Answer with nothing except the number of lines in the listing that include the word "literature".

───

According to r2SCAN+rVV10, CsBSe3 (#14) has a computed smallest direct gap of 2.06 eV.

According to r2SCAN, LiAg (#141) has a maximum ρλ over the transport axes of 11.2 ×10⁻¹⁶ Ω m².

Formula; Symmetry; System; Functional; Remark; Result
Pd2AuIn2; P3m1, no. 156; -; PET-OMat-S (machine-learned potential); -; lowest optical phonon frequency at Γ (imaginary shown as negative) 61.86 cm^-1
CdHgSTe; P3m1, no. 156; -1.5% (0001) biaxial strain, out-of-plane dimension fixed; vdW-DF-C09; without LO-TO splitting; top zone-centre optical mode 274 cm^-1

- the aqueous half-reaction [Cu(C3H4N2)2(H2O)4]²⁺ + e⁻ ⇌ [Cu(C3H4N2)2]⁺ + 4 H2O, ligand, in any protonation state: imidazole: PBE0-D3(BJ)/SMD//B3LYP-D4 with no outer waters and a literature proton hydration energy (remark: the same calculation in ωB97M-V/SMD missed its lab check; the method's mean absolute error on like measurements is 0.38 V) standard reduction potential vs. SHE 0.80 V
- aqueous half-reaction [MoO(H2O)5]²⁺ + H⁺ + e⁻ ⇌ [Mo(OH)(H2O)5]²⁺: r2SCAN-D4/SMD//B3LYP-D4 with 12 explicit outer waters (remark: the method's mean absolute error on like measurements is 0.30 V; a structure keeps a stray imaginary mode) standard reduction potential vs. SHE 0.29 V
- the aqueous half-reaction [VOCl2(OH)(H2O)2] + e⁻ ⇌ [VOCl2(OH)(H2O)]⁻ + H2O: PBE0-D3(BJ)/SMD//B3LYP-D4 with 12 explicit outer waters (remark: the method's mean absolute error on like measurements is 0.19 V; a species may have a lower form) standard reduction potential vs. SHE 1.17 V
- the aqueous half-reaction [MoOF5]²⁻ + H⁺ + e⁻ ⇌ [MoF5(OH)]²⁻: PBE0-D3(BJ)/SMD//B3LYP-D4 with 12 explicit outer waters (remark: the method's mean absolute error on like measurements is 0.19 V) standard reduction potential vs. SHE -0.21 V
- aqueous half-reaction [Mn(HO2)(H2O)5]²⁺ + e⁻ ⇌ [Mn(HO2)(H2O)5]⁺, ligand, in any protonation state: peroxide: r2SCAN-D4/SMD//B3LYP-D4 with 12 explicit outer waters (remark: the method's mean absolute error on like measurements is 0.30 V; spin-contaminated) standard reduction potential vs. SHE 0.32 V
- aqueous half-reaction [RuF(OH)3(H2O)2] + e⁻ ⇌ [RuF(OH)3(H2O)2]⁻: PBE0-D3(BJ)/SMD//B3LYP-D4 with 12 explicit outer waters (remark: the method's mean absolute error on like measurements is 0.19 V) standard reduction potential vs. SHE 0.27 V
- [VOF(H2O)4]⁺ + H⁺ + e⁻ = [VF(OH)(H2O)4]⁺ (aqueous): LC-ωPBE-D3(BJ)/SMD//B3LYP-D4 with no outer waters (remark: the same calculation in ωB97M-V/SMD missed its lab check; the method's mean absolute error on like measurements is 0.44 V) standard reduction potential vs. SHE 0.60 V
- aqueous half-reaction [CeF(H2O)7]³⁺ + e⁻ ⇌ [CeF(H2O)7]²⁺: PBE0-D3(BJ)/SMD//B3LYP-D4 with no outer waters and a literature proton hydration energy (remark: the same calculation in ωB97M-V/SMD missed its lab check; the method's mean absolute error on like measurements is 0.38 V) standard reduction potential vs. SHE 2.20 V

───

Solved exercise —
2